_Work task_: Without omitting anything, write out the listing below precisely.

═══ Supplied material

At the ML-DFT-HSE06 level, a BiSiS₃(0001) slab (space group No. 148) (from the bulk band edges) shows a VBM depth below vacuum of 6.0 eV.
At the ML-DFT-HSE06 level, a Fe₂Mn₂O₇(110) slab (space group No. 12) (from the bulk band edges) shows a VBM depth below vacuum of 7.8 eV.
At the ML-DFT-HSE06 level, a Bi₂As₄O₁₃(001) slab (space group No. 15) (from the bulk band edges) shows a VBM depth below vacuum of 7.4 eV.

══════

_Solution for this exercise_:
At the ML-DFT-HSE06 level, a BiSiS₃(0001) slab (space group No. 148) (from the bulk band edges) shows a VBM depth below vacuum of 6.0 eV.
At the ML-DFT-HSE06 level, a Fe₂Mn₂O₇(110) slab (space group No. 12) (from the bulk band edges) shows a VBM depth below vacuum of 7.8 eV.
At the ML-DFT-HSE06 level, a Bi₂As₄O₁₃(001) slab (space group No. 15) (from the bulk band edges) shows a VBM depth below vacuum of 7.4 eV.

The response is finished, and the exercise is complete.